* _Required action_: Whatever the records below hold, copy it all out exactly.

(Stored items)

↓

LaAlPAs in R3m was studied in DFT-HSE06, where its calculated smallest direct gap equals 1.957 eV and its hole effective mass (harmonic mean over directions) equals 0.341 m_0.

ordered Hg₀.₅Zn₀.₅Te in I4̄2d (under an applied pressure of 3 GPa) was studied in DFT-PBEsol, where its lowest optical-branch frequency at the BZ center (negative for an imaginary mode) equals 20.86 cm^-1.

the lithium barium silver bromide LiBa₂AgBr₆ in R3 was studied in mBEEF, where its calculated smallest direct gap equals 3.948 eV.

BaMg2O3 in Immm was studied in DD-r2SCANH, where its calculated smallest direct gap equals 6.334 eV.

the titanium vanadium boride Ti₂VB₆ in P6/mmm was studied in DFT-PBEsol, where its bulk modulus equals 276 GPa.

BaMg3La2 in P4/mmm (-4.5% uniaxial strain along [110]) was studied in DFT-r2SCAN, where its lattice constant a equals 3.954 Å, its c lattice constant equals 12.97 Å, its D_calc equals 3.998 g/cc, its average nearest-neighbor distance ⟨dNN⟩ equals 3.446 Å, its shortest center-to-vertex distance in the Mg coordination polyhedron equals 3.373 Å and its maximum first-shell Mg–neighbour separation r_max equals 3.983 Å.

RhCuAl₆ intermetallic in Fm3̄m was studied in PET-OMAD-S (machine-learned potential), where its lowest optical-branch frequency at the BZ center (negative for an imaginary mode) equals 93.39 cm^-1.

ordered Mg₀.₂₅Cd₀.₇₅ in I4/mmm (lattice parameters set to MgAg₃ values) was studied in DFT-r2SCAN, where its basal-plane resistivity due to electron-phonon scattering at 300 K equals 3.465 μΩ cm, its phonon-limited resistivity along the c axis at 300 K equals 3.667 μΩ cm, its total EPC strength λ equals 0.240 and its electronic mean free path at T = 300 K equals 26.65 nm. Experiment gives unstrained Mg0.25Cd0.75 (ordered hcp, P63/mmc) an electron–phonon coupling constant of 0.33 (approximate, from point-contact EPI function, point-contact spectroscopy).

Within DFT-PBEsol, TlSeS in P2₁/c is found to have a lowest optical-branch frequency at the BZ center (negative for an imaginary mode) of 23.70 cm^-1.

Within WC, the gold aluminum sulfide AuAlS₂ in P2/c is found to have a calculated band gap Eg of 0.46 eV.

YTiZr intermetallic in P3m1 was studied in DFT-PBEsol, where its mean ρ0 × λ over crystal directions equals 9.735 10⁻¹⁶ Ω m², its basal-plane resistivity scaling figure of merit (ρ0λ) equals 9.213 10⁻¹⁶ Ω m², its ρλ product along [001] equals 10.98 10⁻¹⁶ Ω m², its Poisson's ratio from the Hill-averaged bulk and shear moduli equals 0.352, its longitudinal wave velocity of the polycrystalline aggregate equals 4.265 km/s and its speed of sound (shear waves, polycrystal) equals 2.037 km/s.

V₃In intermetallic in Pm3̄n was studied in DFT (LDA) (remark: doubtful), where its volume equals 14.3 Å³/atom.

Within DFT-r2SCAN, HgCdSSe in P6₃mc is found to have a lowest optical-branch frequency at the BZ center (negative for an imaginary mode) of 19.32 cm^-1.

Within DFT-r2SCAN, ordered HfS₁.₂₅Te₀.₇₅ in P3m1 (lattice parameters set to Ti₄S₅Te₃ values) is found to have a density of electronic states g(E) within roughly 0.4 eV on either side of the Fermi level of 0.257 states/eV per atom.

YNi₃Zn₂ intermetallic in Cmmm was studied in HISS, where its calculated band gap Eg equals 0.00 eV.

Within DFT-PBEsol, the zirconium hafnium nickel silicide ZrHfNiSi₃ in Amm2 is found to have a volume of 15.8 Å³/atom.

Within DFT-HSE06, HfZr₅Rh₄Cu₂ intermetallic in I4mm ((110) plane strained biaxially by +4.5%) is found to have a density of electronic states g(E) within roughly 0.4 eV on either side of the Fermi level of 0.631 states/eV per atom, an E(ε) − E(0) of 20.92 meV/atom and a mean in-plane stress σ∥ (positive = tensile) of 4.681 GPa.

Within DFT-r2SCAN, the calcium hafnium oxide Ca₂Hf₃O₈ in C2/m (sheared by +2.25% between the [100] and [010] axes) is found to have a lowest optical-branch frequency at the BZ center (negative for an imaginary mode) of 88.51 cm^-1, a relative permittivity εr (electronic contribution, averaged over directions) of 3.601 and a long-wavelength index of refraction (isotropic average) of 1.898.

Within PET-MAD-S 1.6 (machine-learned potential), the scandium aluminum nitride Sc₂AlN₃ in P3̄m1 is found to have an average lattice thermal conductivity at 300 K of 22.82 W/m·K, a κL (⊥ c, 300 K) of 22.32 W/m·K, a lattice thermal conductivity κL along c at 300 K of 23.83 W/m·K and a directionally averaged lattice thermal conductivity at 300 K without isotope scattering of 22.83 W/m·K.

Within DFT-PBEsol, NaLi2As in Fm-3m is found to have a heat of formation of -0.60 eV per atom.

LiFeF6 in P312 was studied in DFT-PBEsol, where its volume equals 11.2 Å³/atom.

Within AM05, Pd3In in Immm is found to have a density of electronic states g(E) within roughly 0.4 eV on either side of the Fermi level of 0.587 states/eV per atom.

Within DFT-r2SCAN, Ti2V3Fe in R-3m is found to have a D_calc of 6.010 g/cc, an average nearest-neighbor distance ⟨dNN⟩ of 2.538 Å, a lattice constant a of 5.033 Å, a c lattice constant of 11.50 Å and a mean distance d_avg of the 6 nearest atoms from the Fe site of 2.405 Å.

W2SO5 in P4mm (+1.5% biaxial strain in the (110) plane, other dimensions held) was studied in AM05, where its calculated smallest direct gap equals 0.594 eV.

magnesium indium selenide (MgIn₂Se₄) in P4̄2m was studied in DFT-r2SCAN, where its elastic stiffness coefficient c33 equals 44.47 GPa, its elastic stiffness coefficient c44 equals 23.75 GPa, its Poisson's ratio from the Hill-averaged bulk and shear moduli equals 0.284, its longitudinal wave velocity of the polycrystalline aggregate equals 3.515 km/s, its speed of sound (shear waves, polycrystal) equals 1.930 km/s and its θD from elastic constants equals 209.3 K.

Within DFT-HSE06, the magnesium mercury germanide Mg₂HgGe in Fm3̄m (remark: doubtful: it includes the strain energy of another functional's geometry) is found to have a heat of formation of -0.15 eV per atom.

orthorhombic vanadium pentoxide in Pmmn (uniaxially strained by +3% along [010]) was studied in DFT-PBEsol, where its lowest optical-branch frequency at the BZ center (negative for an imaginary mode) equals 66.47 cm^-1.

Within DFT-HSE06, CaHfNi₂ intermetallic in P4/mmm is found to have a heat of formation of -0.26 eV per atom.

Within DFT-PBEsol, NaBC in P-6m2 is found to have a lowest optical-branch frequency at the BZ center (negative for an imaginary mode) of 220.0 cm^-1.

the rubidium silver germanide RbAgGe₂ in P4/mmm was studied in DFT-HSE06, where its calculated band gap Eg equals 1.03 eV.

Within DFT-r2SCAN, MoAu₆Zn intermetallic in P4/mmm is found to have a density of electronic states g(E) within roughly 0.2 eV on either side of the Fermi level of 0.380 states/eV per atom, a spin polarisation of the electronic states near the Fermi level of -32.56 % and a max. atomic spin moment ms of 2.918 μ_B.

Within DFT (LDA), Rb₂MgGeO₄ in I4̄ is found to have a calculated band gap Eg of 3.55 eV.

↑

* _Response to the exercise_:
LaAlPAs in R3m was studied in DFT-HSE06, where its calculated smallest direct gap equals 1.957 eV and its hole effective mass (harmonic mean over directions) equals 0.341 m_0.

ordered Hg₀.₅Zn₀.₅Te in I4̄2d (under an applied pressure of 3 GPa) was studied in DFT-PBEsol, where its lowest optical-branch frequency at the BZ center (negative for an imaginary mode) equals 20.86 cm^-1.

the lithium barium silver bromide LiBa₂AgBr₆ in R3 was studied in mBEEF, where its calculated smallest direct gap equals 3.948 eV.

BaMg2O3 in Immm was studied in DD-r2SCANH, where its calculated smallest direct gap equals 6.334 eV.

the titanium vanadium boride Ti₂VB₆ in P6/mmm was studied in DFT-PBEsol, where its bulk modulus equals 276 GPa.

BaMg3La2 in P4/mmm (-4.5% uniaxial strain along [110]) was studied in DFT-r2SCAN, where its lattice constant a equals 3.954 Å, its c lattice constant equals 12.97 Å, its D_calc equals 3.998 g/cc, its average nearest-neighbor distance ⟨dNN⟩ equals 3.446 Å, its shortest center-to-vertex distance in the Mg coordination polyhedron equals 3.373 Å and its maximum first-shell Mg–neighbour separation r_max equals 3.983 Å.

RhCuAl₆ intermetallic in Fm3̄m was studied in PET-OMAD-S (machine-learned potential), where its lowest optical-branch frequency at the BZ center (negative for an imaginary mode) equals 93.39 cm^-1.

ordered Mg₀.₂₅Cd₀.₇₅ in I4/mmm (lattice parameters set to MgAg₃ values) was studied in DFT-r2SCAN, where its basal-plane resistivity due to electron-phonon scattering at 300 K equals 3.465 μΩ cm, its phonon-limited resistivity along the c axis at 300 K equals 3.667 μΩ cm, its total EPC strength λ equals 0.240 and its electronic mean free path at T = 300 K equals 26.65 nm. Experiment gives unstrained Mg0.25Cd0.75 (ordered hcp, P63/mmc) an electron–phonon coupling constant of 0.33 (approximate, from point-contact EPI function, point-contact spectroscopy).

Within DFT-PBEsol, TlSeS in P2₁/c is found to have a lowest optical-branch frequency at the BZ center (negative for an imaginary mode) of 23.70 cm^-1.

Within WC, the gold aluminum sulfide AuAlS₂ in P2/c is found to have a calculated band gap Eg of 0.46 eV.

YTiZr intermetallic in P3m1 was studied in DFT-PBEsol, where its mean ρ0 × λ over crystal directions equals 9.735 10⁻¹⁶ Ω m², its basal-plane resistivity scaling figure of merit (ρ0λ) equals 9.213 10⁻¹⁶ Ω m², its ρλ product along [001] equals 10.98 10⁻¹⁶ Ω m², its Poisson's ratio from the Hill-averaged bulk and shear moduli equals 0.352, its longitudinal wave velocity of the polycrystalline aggregate equals 4.265 km/s and its speed of sound (shear waves, polycrystal) equals 2.037 km/s.

V₃In intermetallic in Pm3̄n was studied in DFT (LDA) (remark: doubtful), where its volume equals 14.3 Å³/atom.

Within DFT-r2SCAN, HgCdSSe in P6₃mc is found to have a lowest optical-branch frequency at the BZ center (negative for an imaginary mode) of 19.32 cm^-1.

Within DFT-r2SCAN, ordered HfS₁.₂₅Te₀.₇₅ in P3m1 (lattice parameters set to Ti₄S₅Te₃ values) is found to have a density of electronic states g(E) within roughly 0.4 eV on either side of the Fermi level of 0.257 states/eV per atom.

YNi₃Zn₂ intermetallic in Cmmm was studied in HISS, where its calculated band gap Eg equals 0.00 eV.

Within DFT-PBEsol, the zirconium hafnium nickel silicide ZrHfNiSi₃ in Amm2 is found to have a volume of 15.8 Å³/atom.

Within DFT-HSE06, HfZr₅Rh₄Cu₂ intermetallic in I4mm ((110) plane strained biaxially by +4.5%) is found to have a density of electronic states g(E) within roughly 0.4 eV on either side of the Fermi level of 0.631 states/eV per atom, an E(ε) − E(0) of 20.92 meV/atom and a mean in-plane stress σ∥ (positive = tensile) of 4.681 GPa.

Within DFT-r2SCAN, the calcium hafnium oxide Ca₂Hf₃O₈ in C2/m (sheared by +2.25% between the [100] and [010] axes) is found to have a lowest optical-branch frequency at the BZ center (negative for an imaginary mode) of 88.51 cm^-1, a relative permittivity εr (electronic contribution, averaged over directions) of 3.601 and a long-wavelength index of refraction (isotropic average) of 1.898.

Within PET-MAD-S 1.6 (machine-learned potential), the scandium aluminum nitride Sc₂AlN₃ in P3̄m1 is found to have an average lattice thermal conductivity at 300 K of 22.82 W/m·K, a κL (⊥ c, 300 K) of 22.32 W/m·K, a lattice thermal conductivity κL along c at 300 K of 23.83 W/m·K and a directionally averaged lattice thermal conductivity at 300 K without isotope scattering of 22.83 W/m·K.

Within DFT-PBEsol, NaLi2As in Fm-3m is found to have a heat of formation of -0.60 eV per atom.

LiFeF6 in P312 was studied in DFT-PBEsol, where its volume equals 11.2 Å³/atom.

Within AM05, Pd3In in Immm is found to have a density of electronic states g(E) within roughly 0.4 eV on either side of the Fermi level of 0.587 states/eV per atom.

Within DFT-r2SCAN, Ti2V3Fe in R-3m is found to have a D_calc of 6.010 g/cc, an average nearest-neighbor distance ⟨dNN⟩ of 2.538 Å, a lattice constant a of 5.033 Å, a c lattice constant of 11.50 Å and a mean distance d_avg of the 6 nearest atoms from the Fe site of 2.405 Å.

W2SO5 in P4mm (+1.5% biaxial strain in the (110) plane, other dimensions held) was studied in AM05, where its calculated smallest direct gap equals 0.594 eV.

magnesium indium selenide (MgIn₂Se₄) in P4̄2m was studied in DFT-r2SCAN, where its elastic stiffness coefficient c33 equals 44.47 GPa, its elastic stiffness coefficient c44 equals 23.75 GPa, its Poisson's ratio from the Hill-averaged bulk and shear moduli equals 0.284, its longitudinal wave velocity of the polycrystalline aggregate equals 3.515 km/s, its speed of sound (shear waves, polycrystal) equals 1.930 km/s and its θD from elastic constants equals 209.3 K.

Within DFT-HSE06, the magnesium mercury germanide Mg₂HgGe in Fm3̄m (remark: doubtful: it includes the strain energy of another functional's geometry) is found to have a heat of formation of -0.15 eV per atom.

orthorhombic vanadium pentoxide in Pmmn (uniaxially strained by +3% along [010]) was studied in DFT-PBEsol, where its lowest optical-branch frequency at the BZ center (negative for an imaginary mode) equals 66.47 cm^-1.

Within DFT-HSE06, CaHfNi₂ intermetallic in P4/mmm is found to have a heat of formation of -0.26 eV per atom.

Within DFT-PBEsol, NaBC in P-6m2 is found to have a lowest optical-branch frequency at the BZ center (negative for an imaginary mode) of 220.0 cm^-1.

the rubidium silver germanide RbAgGe₂ in P4/mmm was studied in DFT-HSE06, where its calculated band gap Eg equals 1.03 eV.

Within DFT-r2SCAN, MoAu₆Zn intermetallic in P4/mmm is found to have a density of electronic states g(E) within roughly 0.2 eV on either side of the Fermi level of 0.380 states/eV per atom, a spin polarisation of the electronic states near the Fermi level of -32.56 % and a max. atomic spin moment ms of 2.918 μ_B.

Within DFT (LDA), Rb₂MgGeO₄ in I4̄ is found to have a calculated band gap Eg of 3.55 eV.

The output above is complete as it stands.